### What you should do
Every line below from the one containing "a-InZnO (In:Zn = 1:5), Zn" through the one containing "a-GaZnO (Ga:Zn = 1:5), Zn" must be transcribed exactly. Omit all lines outside that stretch.

### Stored data entries
Simulation summary

melt-quenched amorphous InGaZnO<sub>4</sub> (quench rate 270 K/ps), Zn atom (bonded to 4 O; to 5 O without the defect; 2.31 Å from the defect) at an O vacancy holding one H (charge +1; as H on metal; the missing O was bonded to 1 In and 3 Zn; nearest metals Zn at 1.9 Å, Zn at 1.9 Å, Zn at 2.3 Å, In at 2.4 Å and Ga at 3.6 Å) | HSE06 on r²SCAN geometries (remark: such values missed their lab check; a learned potential made the glass) | ⁶⁷Zn quadrupole coupling C_Q (eQV_zz/h) 32.5 MHz
a-InZnO (In:Zn = 1:1), Zn atom (bonded to 5 O at 1.95 to 2.27 Å), defect-free, melt-quenched sample 3 | HSE06 on r²SCAN geometries (remark: such values missed their lab check; a learned potential made the glass; the sign means little, as η is near 1) | ⁶⁷Zn quadrupole coupling C_Q (eQV_zz/h) 19.5 MHz
amorphous In-Ga-Zn oxide (In:Ga:Zn = 1:1:4), Zn atom (bonded to 4 O; 3.75 Å from the defect) at interstitial H (charge -1; as H on metal; nearest metals Ga at 1.5 Å, Ga at 2.3 Å, Zn at 2.5 Å, Zn at 3.0 Å and Ga at 3.1 Å) | LAK on r²SCAN geometries (remark: such values missed their lab check; a learned potential made the glass; usually not the lowest form at this charge) | ⁶⁷Zn quadrupole coupling C_Q (eQV_zz/h) 13.3 MHz
a-InZnO (In:Zn = 1:5), Zn atom (bonded to 5 O at 2.06 to 2.09 Å), defect-free, melt-quenched sample 1 | r²SCAN with semicore states (remark: such values missed their lab check; a learned potential made the glass) | ⁶⁷Zn quadrupole coupling C_Q (eQV_zz/h) 15.2 MHz
amorphous 1:2:1 indium-gallium-zinc oxide, Zn atom (bonded to 4 O; to 5 O without the defect; 2.62 Å from the defect) at an O vacancy (charge +2; the missing O was bonded to 1 In and 2 Ga; nearest metals Ga at 2.0 Å, In at 2.4 Å, Ga at 2.6 Å, Zn at 2.6 Å and In at 3.2 Å) | LAK on r²SCAN geometries (remark: such values missed their lab check; a learned potential made the glass; includes a lasting rearrangement of the glass) | ⁶⁷Zn quadrupole coupling C_Q (eQV_zz/h) -16.8 MHz
a-GaZnO (Ga:Zn = 1:5), Zn atom (bonded to 4 O; 2.64 Å from the defect) at interstitial H (charge -1; as a hydroxyl; nearest metals Zn at 2.4 Å, Zn at 2.4 Å, Zn at 2.6 Å, Zn at 2.6 Å and Zn at 2.7 Å) | LAK on r²SCAN geometries (remark: such values missed their lab check; a learned potential made the glass; metals trap two of the electrons, and in HSE06 such forms are almost never as stable as charge +1; includes a lasting rearrangement of the glass; the sign means little, as η is near 1) | ⁶⁷Zn quadrupole coupling C_Q (eQV_zz/h) 25.8 MHz
a-InZnO (In:Zn = 1:3), Zn atom (bonded to 3 O and 1 H; to 5 O without the defect; 1.74 Å from the defect) at an O vacancy holding one H (charge -1; as H on metal; the missing O was bonded to 1 In and 3 Zn; nearest metals Zn at 1.5 Å, Zn at 2.0 Å, Zn at 2.1 Å, In at 2.1 Å and In at 3.5 Å) | r²SCAN (remark: such values missed their lab check; a learned potential made the glass; it may ionize in a larger cell; metals trap two of the electrons, and in HSE06 such forms are almost never as stable as charge +1) | ⁶⁷Zn quadrupole coupling C_Q (eQV_zz/h) -15.5 MHz | η (EFG) 0.88
amorphous 1:3:6 indium-gallium-zinc oxide, Zn atom (bonded to 4 O; 4.00 Å from the defect) at interstitial H (charge +1; as a hydroxyl; nearest metals Zn at 2.5 Å, Zn at 2.7 Å, In at 2.7 Å, Zn at 2.7 Å and Ga at 2.8 Å) | r²SCAN (remark: such values missed their lab check; a learned potential made the glass; includes a lasting rearrangement of the glass) | ⁶⁷Zn quadrupole coupling C_Q (eQV_zz/h) -17.6 MHz | η (EFG) 0.86
amorphous 3:1:2 indium-gallium-zinc oxide, Zn atom (bonded to 4 O; 2.88 Å from the defect) at an O vacancy holding two H (charge +2; as one H on metal and a hydroxyl; the missing O was bonded to 2 In, 1 Ga and 1 Zn; nearest metals In at 2.0 Å, In at 2.2 Å, Ga at 2.2 Å, Zn at 2.9 Å and Ga at 3.4 Å) | HSE06 on r²SCAN geometries (remark: such values missed their lab check; a learned potential made the glass) | ⁶⁷Zn quadrupole coupling C_Q (eQV_zz/h) -30.9 MHz
amorphous In-Ga-Zn oxide (In:Ga:Zn = 1:1:2), Zn atom (neighbours O at 1.90, 1.92, 2.02 and 2.15 Å; nearest metal Zn at 2.92 Å; 2.46 Å from the defect) at interstitial H (charge +1; as a hydroxyl; nearest metals Zn at 2.3 Å, Zn at 2.5 Å, Ga at 2.5 Å, In at 2.9 Å and Ga at 3.0 Å) | r²SCAN (remark: such values missed their lab check; a learned potential made the glass) | ⁶⁷Zn quadrupole coupling C_Q (eQV_zz/h) -27.3 MHz | η (EFG) 0.73
amorphous 2:1:3 indium-gallium-zinc oxide, Zn atom (bonded to 5 O; to 4 O without the defect; 2.91 Å from the defect) at interstitial H (charge -1; as a hydroxyl; nearest metals Zn at 2.5 Å, Zn at 2.6 Å, In at 2.7 Å, In at 2.9 Å and Zn at 2.9 Å) | LAK on r²SCAN geometries (remark: such values missed their lab check; a learned potential made the glass; it may ionize in a larger cell; metals trap two of the electrons, and in HSE06 such forms are almost never as stable as charge +1) | ⁶⁷Zn quadrupole coupling C_Q (eQV_zz/h) 21.5 MHz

### Exercise output
a-InZnO (In:Zn = 1:5), Zn atom (bonded to 5 O at 2.06 to 2.09 Å), defect-free, melt-quenched sample 1 | r²SCAN with semicore states (remark: such values missed their lab check; a learned potential made the glass) | ⁶⁷Zn quadrupole coupling C_Q (eQV_zz/h) 15.2 MHz
amorphous 1:2:1 indium-gallium-zinc oxide, Zn atom (bonded to 4 O; to 5 O without the defect; 2.62 Å from the defect) at an O vacancy (charge +2; the missing O was bonded to 1 In and 2 Ga; nearest metals Ga at 2.0 Å, In at 2.4 Å, Ga at 2.6 Å, Zn at 2.6 Å and In at 3.2 Å) | LAK on r²SCAN geometries (remark: such values missed their lab check; a learned potential made the glass; includes a lasting rearrangement of the glass) | ⁶⁷Zn quadrupole coupling C_Q (eQV_zz/h) -16.8 MHz
a-GaZnO (Ga:Zn = 1:5), Zn atom (bonded to 4 O; 2.64 Å from the defect) at interstitial H (charge -1; as a hydroxyl; nearest metals Zn at 2.4 Å, Zn at 2.4 Å, Zn at 2.6 Å, Zn at 2.6 Å and Zn at 2.7 Å) | LAK on r²SCAN geometries (remark: such values missed their lab check; a learned potential made the glass; metals trap two of the electrons, and in HSE06 such forms are almost never as stable as charge +1; includes a lasting rearrangement of the glass; the sign means little, as η is near 1) | ⁶⁷Zn quadrupole coupling C_Q (eQV_zz/h) 25.8 MHz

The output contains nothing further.